• [Work instruction]:
Your answer must be the lines of the entries below, exactly as written, from the first line through the line containing "First-principles data".

[Dataset extract Boundary: Start]

With GGA-PBEsol, we obtain for HgZn3Se2Te2 (Pmm2) a Hill shear modulus of 21.57 GPa, a modulus of elasticity (Hill average) of 57.11 GPa, a Poisson's ratio (Hill) of 0.324, a longitudinal sound velocity vl (polycrystalline) of 3.621 km/s and a polycrystalline shear wave velocity of 1.848 km/s.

First-principles data

W2CoB2 (Immm), r2SCAN structure, axes a < b < c | r2SCAN + Boltzmann transport with a constant relaxation time (remark: this method missed its lab check on Hall coefficients for a constant mean free path; the mean Hall coefficient's sign depends on the scattering that is assumed) | normal Hall coefficient at 295 K (low field along a, negative for n-type conduction): 0.124 ×10⁻¹⁰ m³/C | weak-field ordinary Hall coefficient at 295 K with the magnetic field along the b axis: -1.45 ×10⁻¹⁰ m³/C | low-field ordinary Hall coefficient RH at 295 K for B ∥ c: 1.02 ×10⁻¹⁰ m³/C | ordinary ⟨RH⟩ (295 K, B → 0, orientation average): -0.103 ×10⁻¹⁰ m³/C
α′-Ag3In (Pm-3m) | PBEsol + Boltzmann transport with electron-phonon scattering (remark: the same calculation in r2SCAN missed its lab check on Hall coefficients for a constant mean free path; may not be converged) | ordinary low-field Hall coefficient RH at 295 K (negative for electrons): -0.099 ×10⁻¹⁰ m³/C | phonon-limited Hall mobility μH at 295 K: 2.0 cm² V⁻¹ s⁻¹
tetragonal LaAuAl3 (I4mm), r2SCAN structure | PBEsol + Boltzmann transport with a constant relaxation time (remark: the same calculation in r2SCAN missed its lab check on Hall coefficients for a constant mean free path) | normal Hall coefficient at 295 K (low field along a, negative for n-type conduction): 1.34 ×10⁻¹⁰ m³/C | low-field ordinary Hall coefficient RH at 295 K for B ∥ c: 0.762 ×10⁻¹⁰ m³/C | ordinary ⟨RH⟩ (295 K, B → 0, orientation average): 1.15 ×10⁻¹⁰ m³/C
cubic Ti4P3 (I-43d), r2SCAN structure | PBEsol + Boltzmann transport with a constant mean free path (remark: the same calculation in r2SCAN missed its lab check) | ordinary low-field Hall coefficient RH at 295 K (negative for electrons): -3.40 ×10⁻¹⁰ m³/C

[Dataset extract Boundary: End]

• [Solution to this exercise]:
With GGA-PBEsol, we obtain for HgZn3Se2Te2 (Pmm2) a Hill shear modulus of 21.57 GPa, a modulus of elasticity (Hill average) of 57.11 GPa, a Poisson's ratio (Hill) of 0.324, a longitudinal sound velocity vl (polycrystalline) of 3.621 km/s and a polycrystalline shear wave velocity of 1.848 km/s.

First-principles data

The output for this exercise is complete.